## Task goal:
Examine the data below and state how many lines contain "tetragonal", offering no other words.

________________________

{"formula": "monoclinic HfO2", "sg": "P21/c", "case": "Mn on Hf's site, charge +1, spin 2, about C1 symmetry, nucleus: O with 3 Hf at 2.05 to 2.14 Å, 5.19 Å from the atom with the most spin", "xc": "HSE06 hybrid DFT", "remark": "the ground state is unsure", "¹⁷O HFC principal value Aii (lowest in magnitude) [MHz]": 0.40, "¹⁷O principal hyperfine coupling constant (middle by magnitude) [MHz]": 0.53, "largest-magnitude principal value of the ¹⁷O hyperfine tensor [MHz]": -10.0, "core-polarisation term of the isotropic ¹⁷O HFCC [MHz]": 2.90}
{"formula": "low quartz (SiO₂)", "case": "Sn dopant on a Si site complexed with a missing O atom, charge +1, spin 1/2, about C1 symmetry, nucleus: O with 1 Si at 1.60 Å and 1 Sn at 1.95 Å, 1.95 Å from the atom with the most spin", "xc": "HSE06 hybrid DFT", "remark": "this charge is never the stable one", "¹⁷O HFC principal value Aii (lowest in magnitude) [MHz]": -2.50, "¹⁷O principal hyperfine coupling constant (middle by magnitude) [MHz]": -2.76, "largest-magnitude principal value of the ¹⁷O hyperfine tensor [MHz]": -67.6, "core-polarisation term of the isotropic ¹⁷O HFCC [MHz]": 17.7}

compound  symmetry  case  functional  remark  result
quartz (silicon(IV) oxide)  P3$_{2}$21, No. 154  Ge atom occupying a Si lattice site adjacent to an O-site vacancy (Ge$_{\mathrm{Si}}$–V$_{\mathrm{O}}$), charge +2, atom: O with 3 Si at 1.77 to 1.82 Å, 1.8 Å from the defect  r²SCAN ΔSCF  such values missed their lab check; an unsure alignment  binding-energy shift of the O 1s photoemission peak from its position in the defect-free material 3.51 eV; initial-state contribution to the O 1s core-level shift relative to the perfect crystal 3.90 eV
pristine NiSi(010) in the Pnma setting with b as the smallest lattice parameter  -  C atom (bonded to 2 H, O and C) of intact adsorbed EtOH, surface concentration Γ = 0.89 nm⁻²  RPBE ΔSCF on r²SCAN+rVV10 geometries  its lab check passed, but had no case like this; the thin slab distorts; the surface is metastable, as it has a lower form  binding energy E$_{b}$ of the carbon 1s level with respect to the Fermi energy after calibration to one experimental line 286.98 eV
wurtzite GaN:Hf with 18.8% cation-site substitution and 6.25% of cation sites vacant for charge compensation  -  fully relaxed Ga$_{36}$Hf$_{9}$N$_{48}$ supercell, one special quasi-random structure  r²SCAN+rVV10  -  density 6.977 g/cm3; effective polar phonon frequency perpendicular to c 528 cm-1; effective polar phonon frequency parallel to c 397 cm-1
amorphous oxide of Ga and Zn in the atomic ratio 1:1  -  Ga atom (neighbours O at 1.83, 1.83 and 1.86 Å; nearest metal Ga at 2.83 Å; 4.89 Å from the defect) with the most spin in its sphere at an O vacancy holding one H (charge 0; as H on metal; the missing O was bonded to 2 Ga and 1 Zn; nearest metals Zn at 1.9 Å, Ga at 1.9 Å, Ga at 2.3 Å, Zn at 3.3 Å and Ga at 3.3 Å)  r2SCAN  not checked against measurements; a learned potential made the glass; this method's Ga and In couplings were 30 to 70% too small in two measured radicals; the isotropic part lacks core polarization; this form is never the stable one in HSE06  a$_{iso}$ for ⁶⁹Ga 1009 MHz; principal hyperfine parameter A$_{ii}$(⁶⁹Ga), smallest by absolute value 944 MHz; ⁶⁹Ga hyperfine coupling A$_{yy}$ (intermediate-magnitude principal value) 947 MHz; largest-magnitude principal value of the ⁶⁹Ga hyperfine tensor 1135 MHz
bare W(110)  -  reaction Hf(NMe2)4 → Hf(NMe2)3* + NMe2* (Hf(NMe2)4 = tetrakis(dimethylamido)hafnium) at a full inhibitor layer of trimethylamine (bound by NMe3 → C3H8N* + ½ H2; 3.4 per nm²), 1.48 nm² cell, gas at 10 Pa  transition-state theory on rev-vdW-DF2//r²SCAN+rVV10  not checked against measurements; no saddle was found; the inhibitors move aside, over an unknown barrier; the product can fall back, so it assumes a further step that takes 1 s; the products lie above the transition state; with estimated vibrations  log10(net TOF / s⁻¹) at 150 °C, without competing reactions -44.4; log10(net TOF / s⁻¹) at 250 °C, without competing reactions -39.7; log10(net TOF / s⁻¹) at 350 °C, without competing reactions -36.5
oxygen-vacancy–fluorine complex near the amorphous SiO$_{2}$/amorphous InGaZnO$_{4}$ interface (model no. 2)  -  at a depth of 0.5 Å in amorphous InGaZnO$_{4}$ from interface 1  HISS  one site in one model; includes a wider rearrangement of the stack; not checked against measurements  energy gain on capture of a free F atom (positive if bound) without change of the charge state +1 6.33 eV; E$_{b}$(F) at E$_{F}$ = E$_{C}$ of a-InGaZnO$_{4}$ (vs. free F atom, E$_{b}$ > 0 means bound) 5.87 eV
LaPd  Cmcm  -  r2SCAN  not checked against measurements  percentage Pd d character of the projected density of states at the Fermi level 8 %
amorphous oxide of Ga and Zn in the atomic ratio 5:1  -  O vacancy (charge +1; the missing O was bonded to 2 Ga and 1 Zn; nearest metals Ga at 1.6 Å, Ga at 1.7 Å, Zn at 2.2 Å, Ga at 2.9 Å and Ga at 3.2 Å)  r2SCAN  not checked against measurements; a learned potential made the glass; this form is never the stable one in HSE06  RMS field spread σ$_{B}$ of the whole In, Ga and H EPR hyperfine pattern about its center of gravity 60.7 mT; second-moment width √M$_{2}$ of the full In, Ga and H ESR hyperfine envelope omitting the nucleus with the largest share of M$_{2}$ 35.1 mT; participation ratio (PR) of the spin density as a fraction of a roughly 170-atom cell 0.048
(111) surface of silicon with one H atop every top-layer Si atom  -  etch step (*Si)SiH2(OH) + HF(g) + H2O(g) → *SiH + H2O(g) + SiH2F(OH)(g) (HF breaking the last Si-Si back bond, with H2O as the proton's relay), 1.15 nm² surface cell  transition-state theory on ωB97M-V//r²SCAN+rVV10 with a CCSD(T) cluster correction  r2SCAN+rVV10 missed its lab check on barriers  log10 k$_{ads}$→TS (s⁻¹) at 25 °C, adsorbed state as reactant -14.5; log10 k$_{ads}$→TS (s⁻¹) at 250 °C, adsorbed state as reactant -3.7; log10 k$_{ads}$→TS (s⁻¹) at 600 °C, adsorbed state as reactant 2.0
HfF4 adsorbed on hydroxylated monoclinic ZrO2(-111), with 4.5 bridging OH per nm²  -  coverage 0.75 per nm², intact  rev-vdW-DF2//r²SCAN+rVV10  not checked against measurements; a bond of the surface opens  E$_{ads}$ (negative for stable adsorption) -3.16 eV
an extra Cu atom in amorphous Ta2N  -  relaxed from the largest voids, mean over sites  RPBE on r²SCAN geometries  the same calculation in r2SCAN missed its lab check; a learned potential made the glass; the glass settled further at some sites; single hops understate the barrier to diffusion  minimum migration energy for one hop 1.57 eV; solution energy at the saddle point of the lowest-barrier hop, relative to bulk Cu 1.64 eV
P-substituted 3C-SiC (F-43m) at a doping level of 1.5×10²¹ atoms/cm³ (3.12% of Si lattice positions)  -  periodic neutral impurities, r2SCAN lattice of the undoped host, spin-orbit coupling neglected  r2SCAN  not checked against measurements  ε$_{F}$ − ε$_{c}$ for the undoped host with a jellium background at matched electron concentration 0.644 eV
amorphous InGaZnO4  -  Zn atom (bonded to 5 O; 3.58 Å from the defect) at interstitial H (charge +1; as a hydroxyl; nearest metals Zn at 2.5 Å, In at 2.6 Å, Ga at 3.0 Å, In at 3.0 Å and In at 3.2 Å)  r2SCAN  not checked against measurements; a learned potential made the glass; includes a lasting rearrangement of the glass; without the cell's charged background, about 0.2 eV higher per unit of positive charge; with the core hole its sign may differ  Zn 1s BE shift (initial state only) vs. mean Zn BE of the defect-free film 0.03 eV; initial-state Zn 1s core-level shift (CLS) from the same atom's binding energy in the pristine structure -0.01 eV
the gas-phase dissociative ionization e⁻ + SeMeBr → SeBr + CH3⁺ + 2 e⁻  -  -  r²SCAN-D4//ωB97X-D3(BJ)  not checked against measurements  thermochemical onset at 0 K 12.51 eV
splitting of Al(C$_{2}$H$_{5}$)$_{3}$F* into Al(C$_{2}$H$_{5}$)$_{2}$F* and C$_{2}$H$_{5}$* on the RuAl(100) surface with aluminum as the outermost layer  -  -  optB88-vdW//rev-vdW-DF2  the same calculation in rev-vdW-DF2 missed its lab check; no saddle, as the path falls straight to the products  energy barrier of the proposed pathway from the adsorbed reactant 0.05 eV
bond scission in SiH$_{3}$I* yielding SiH$_{3}$* + I* on TiSi$_{2}$(111) (Strukturbericht C54, Si-terminated, 15.4 preadsorbed Si* per nm²)  -  surface cell area 1.36 nm²  harmonic transition-state theory on RPBE//rev-vdW-DF2  the surface itself rearranges; the layer is metastable; the reactant is unbound in this method, so this means little  log10 of the rate constant of the forward reaction in s⁻¹ at 200 °C 7.6; log10 of the rate constant of the forward reaction in s⁻¹ at 300 °C 8.4; log10 of the rate constant of the forward reaction in s⁻¹ at 400 °C 8.9
melt-quenched Ta$_{3}$SiN$_{2}$ interlayer about 10 Å thick between bcc Mo(110) electrodes  -  averaged over 3 small configurations, listed bottom upward, close-packed rows parallel  r2SCAN  this method missed its lab check; a learned potential made the glass  W$_{sep}$,rigid at the weakest cut 4.63 J/m2; W$_{sep}$ (relaxed) at the weakest rigid cut 3.23 J/m2
HF$_{2}$⁻-mediated Al–N bond scission in the AlN model cluster Al(OH)$_{2}$(H$_{2}$O)-NHAl(OH)$_{2}$(H$_{2}$O) in water  -  3 extra explicit H2O, [etchant] = 1 M, incoming ligand coordinates to the metal first  r²SCAN-D4/SMD//B3LYP-D4  this method missed its lab check; the change with temperature is unreliable; the metal has fewer neighbors than in many solids, so may react far more easily than its film; the metal may hold too few waters; ωB97M-V's barriers on metals are below measured ones; forms with a further bridge, which can be much lower, were left out  common logarithm of the transition-state theory (TST) rate per bond per second in 1 molar etchant at 80 °C 6.6
single Sc-for-Mo substitution 3.1 Å under the terminating Si plane of tetragonal MoSi$_{2}$(112)  -  -  BEEF-vdW on rescaled rev-vdW-DF2 geometries  the same calculation in rev-vdW-DF2 missed its lab check on pure metals  Sc_Mo defect formation energy with chemical potentials from solid Sc and solid Mo 0.72 eV; energy of segregation from the corresponding site 5.0 Å deep to this site (negative if favorable) -0.75 eV
a-In–Ga–Zn–O with cation ratio In:Ga:Zn = 1:1:4  -  O atom (bonded to 4 Zn; 3.54 Å from the defect) at an O vacancy (charge 0; the missing O was bonded to 2 Ga and 1 Zn; nearest metals Ga at 1.4 Å, Ga at 1.6 Å, Zn at 1.7 Å, Ga at 3.1 Å and Ga at 3.5 Å)  LAK on r²SCAN geometries  such values missed their lab check; a learned potential made the glass  ¹⁷O quadrupolar coupling constant C_Q -2.79 MHz
free-standing 2H-WSe$_{2}$ monolayer with Br at the Se site  -  -  r²SCAN+rVV10  such values missed their lab check  donor level (0/+) above E$_{v}$ 1.14 eV; donor level (0/+) below E$_{c}$ 0.57 eV; CTL (+1/0) w.r.t. vacuum -4.21 eV; acceptor level (-/0) above E$_{v}$ 1.76 eV; acceptor level (-/0) below E$_{c}$ -0.06 eV; CTL (0/-1) w.r.t. vacuum -3.59 eV
short-circuited V(001)/KNbO$_{3}$(001)/V(001) capacitor with a tetragonal P4mm film  -  17-cation-layer film, NbO$_{2}$ termination, bcc-V strained to the film lattice, abrupt monodomain model  RPBE on r²SCAN+rVV10 geometries  the same calculation in r2SCAN+rVV10 missed its lab check; the electrode is strained by up to 5.8%; sensitive to spin; carriers spilled into the film in r2SCAN+rVV10, so barriers and fields reflect a pinned band edge, not the interface; includes any change in the interface's bonding  electron barrier with polarization pointing away from the electrode minus that with it pointing toward the electrode 0.70 eV
4H-carborundum  P6$_{3}$mc, No. 186  Cl atom occupying a C lattice site (Cl$_{\mathrm{C}}$), 4H polytype, charge +2, spin 1/2, on the hexagonal site of C, about Cs symmetry, nucleus: Si with 4 C at 1.89 to 1.91 Å and 1 Si at 2.63 Å, 2.63 Å from the atom with the most spin  HSE06  rough, as it's sensitive to the k-mesh; the isotropic part lacks core polarization  ²⁹Si HFC A$_{xx}$ (principal value of smallest magnitude) -0.22 MHz; median-magnitude eigenvalue of A(²⁹Si) -0.25 MHz; largest-magnitude principal value of the ²⁹Si hyperfine tensor -3.98 MHz
bare TiN(100)  -  MoO2Cl2 adsorbed on a full inhibitor layer of bis(dimethylamino)dimethylsilane (bound by SiMe2(NMe2)2 → SiC4H12N* + C2H6N*; 1.1 per nm²), 1.78 nm² cell  transition-state theory on rev-vdW-DF2//r²SCAN+rVV10  not checked against measurements; with estimated vibrations  Arrhenius E$_{des}$ for intact molecular desorption at 400 °C 3.32 eV; decadic logarithm of the molecular desorption rate constant in s⁻¹ at 250 °C -12.9; decadic logarithm of the molecular desorption rate constant in s⁻¹ at 400 °C -5.8; decadic logarithm of the molecular desorption rate constant in s⁻¹ at 550 °C -1.2
O_i in the Ru(0001)/a-SiO$_{2}$/Ru(0001) stack with 1.1 excess O per nm²  -  1.2 Å from the outermost electrode layer at interface 1, areal density 10.5×10¹³ cm⁻²  HSE06  one site in one model; run without spin; only its sign was checked against measurements  ΔSBH for electrons (positive = increase in effective work function) 0.06 eV
oxygen interstitial defect in a-In-Zn-O, In/Zn = 1/5  -  at a site where it rests at charge 0 as a peroxide ion, with O bonded to In at 2.16 Å, In at 2.21 Å, and O bonded to Zn at 1.97 Å, Zn at 2.00 Å  DD-PBE0  a learned potential made the glass; not checked against measurements, and a related check on crystals missed; a single hole may be bound too weakly; one site in one model; a lower form of another sort isn't counted  defect correlation energy U_eff -0.70 eV
bare Si0.5Ge0.5(100), with buckled dimers (p(2×2))  -  reaction Si2H6 → SiH2(SiH3)* + H*, 1.22 nm² cell, gas at 10 Pa  transition-state theory on HSE06-D3(BJ)//r²SCAN+rVV10  r2SCAN+rVV10 missed its lab check on sticking probabilities; a lower path may exist; one random arrangement of the alloy; the product can fall back, so it assumes a further step that takes 1 s  log10(net TOF / s⁻¹) at 150 °C, without competing reactions 4.5; log10(net TOF / s⁻¹) at 250 °C, without competing reactions 4.1; log10(net TOF / s⁻¹) at 350 °C, without competing reactions 3.2; log10(net TOF / s⁻¹) at 450 °C, without competing reactions 1.3
HfSiO4  I41/amd  B on Si's site, charge +1, spin 1, about C2v symmetry, nucleus: B with 4 O at 1.41 to 1.55 Å, part of the defect, 1.55 Å from the atom with the most spin  r²SCAN on HSE06 geometries  a lower, rearranged state exists  e²qQ/h for ¹¹B -1.26 MHz; spin-up minus spin-down electron count in the atom's Voronoi cell -0.032 electrons
wet chemical oxidation of the Ga-As bond in GaAs (cluster model Ga(OH)$_{2}$(H$_{2}$O)-AsH$_{2}$) by aqueous H$_{2}$O$_{2}$  -  3 addl. explicit H2O, 1 M etchant, alt. path (not lowest found), stepwise oxidation  LC-ωPBE-D3(BJ)/SMD//B3LYP-D4  this method missed its lab check; the metal has fewer neighbors than in many solids, so may react far more easily than its film; the metal may hold too few waters; ωB97M-V's barriers on metals are below measured ones  maximum Gibbs energy rise from the reactants or any minimum to a later transition state at 25 °C 135.1 kJ mol⁻¹
4H-SiC (P63mc) with Sb on 2.78% of the C sites (1.3×10²¹ cm⁻³)  -  periodic array of neutral dopants, site beside 4 Si (hexagonal), at the undoped r2SCAN lattice, site symmetry 3m, no spin-orbit coupling  LAK on r²SCAN geometries  not checked against measurements; another form is close in energy, and other methods may prefer it  rigid-band E$_{F}$ − E$_{CBM}$ of the pure host at equal electron concentration 0.370 eV; DOS at the Fermi level in the rigid-band approximation (undoped host, same electron density) 7.9e+21 per eV per cm³
aqueous oxidation of the Si-Si bond of Si(OSiH3)(SiH3)(OH)-SiH3 (a cluster model of silicon with oxygen) by H2O2  -  1 M etchant, +3 explicit H2O, multi-step oxidation  ωB97M-V/SMD//B3LYP-D4  this method missed its lab check; the change with temperature is unreliable  maximum Gibbs energy rise from the reactants or any minimum to a later transition state at 80 °C 107.3 kJ mol⁻¹; common logarithm of the transition-state theory (TST) rate per bond per second in 1 molar etchant at 80 °C -3.0
δ-Ni$_{3}$Sb  -  with b the longer of the a and b axes  r2SCAN  not checked against measurements  ballistic conductance per unit area across the (001) plane 0.858 ×10¹⁵ S/m²; ballistic conductance per unit area across the (100) plane 0.975 ×10¹⁵ S/m²; ballistic conductance per unit area across the (010) plane 0.743 ×10¹⁵ S/m²; ballistic conductance per unit area across the (110) plane 0.922 ×10¹⁵ S/m²; ballistic conductance per unit area across the (101) plane 0.959 ×10¹⁵ S/m²; ballistic conductance per unit area across the (011) plane 0.796 ×10¹⁵ S/m²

DFT results

scalar-relativistic r2SCAN gives the Ne–Cr pair (neutral atoms, isolated) (energetically lowest electronic state obtained) an ε_HOMO(R = 0.4 Å) of -3.84 eV, an ε_HOMO(R = 0.45 Å) of -4.67 eV, an ε_HOMO(R = 0.5 Å) of -4.55 eV, an ε_HOMO(R = 0.6 Å) of -4.40 eV, an ε_HOMO(R = 0.7 Å) of -4.33 eV and an ε_HOMO(R = 0.8 Å) of -4.28 eV.
one-shot HSE06 on r2SCAN+rVV10 orbitals and geometries predicts that an unsupported 6-cation-layer (010) slab cleaved from ferroelectric o-Hf0.5Zr0.5O2 (Pca21) (c-axis polarization, alternating hafnium and zirconium planes, H2O uptake of 1 per 27 Å² per side) (remark: the same calculation in r2SCAN+rVV10 missed its lab check) has a specific surface energy (mean of both faces, relative to the crystal and free H2O at 0 K) of 0.8 J m⁻² and an E_ads per H2O on the clean slab (negative if exothermic) of -1.740 eV.
B2GP-PLYP-D3(BJ)//ωB97X-D3(BJ) predicts that the gas-phase ion-pair formation e⁻ + Mg(iPr)Cl → MgCl⁻ + iPr⁺ + e⁻ (remark: not checked against measurements) has a 0 K thermochemical threshold energy of 7.97 eV.
RPBE//rev-vdW-DF2 gives the reaction chain-C6* → CCCCC* + C* on Si-terminated MnP-type RhSi(011) (axes b < a < c) (chain-C6: a chain of bare carbon atoms) (remark: not checked against measurements) an energy of reaction with all species adsorbed separately of 1.21 eV.
ωB97M-V//ωB97X-D3(BJ) gives the gas-phase dissociative electron attachment e⁻ + Rh(OMe)2 → Rh(OMe) + OCH3⁻ (remark: not checked against measurements) a 0 K thermochemical threshold energy of 1.44 eV.
RPBE//rev-vdW-DF2 gives CH3CH(CH3)NC/Ni(111) (remark: the same calculation in rev-vdW-DF2 missed its lab check) an E_f [CH4(g)/NH3(g)/H2(g) reference] of 4.55 eV.
r2SCAN-D4//ωB97X-D3(BJ) gives gaseous RuO(OH)2 (name: dihydroxooxoruthenium) (remark: the singlet is spin-contaminated, so the true gap may differ much; a ground state's spin is unsure) an electronic energy of the singlet state with respect to the triplet state of 0.05 eV.
PBE0-D3(BJ)//ωB97X-D3(BJ) predicts that the gas-phase electron-impact ion-pair formation CF2ICF2I + e⁻ → CF2I⁺ + CF2I⁻ + e⁻ (parent molecule: tetrafluoro-1,2-diiodoethane) (remark: not checked against measurements) has a 0 K thermochemical threshold energy of 9.29 eV.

________________________

## Response area:
2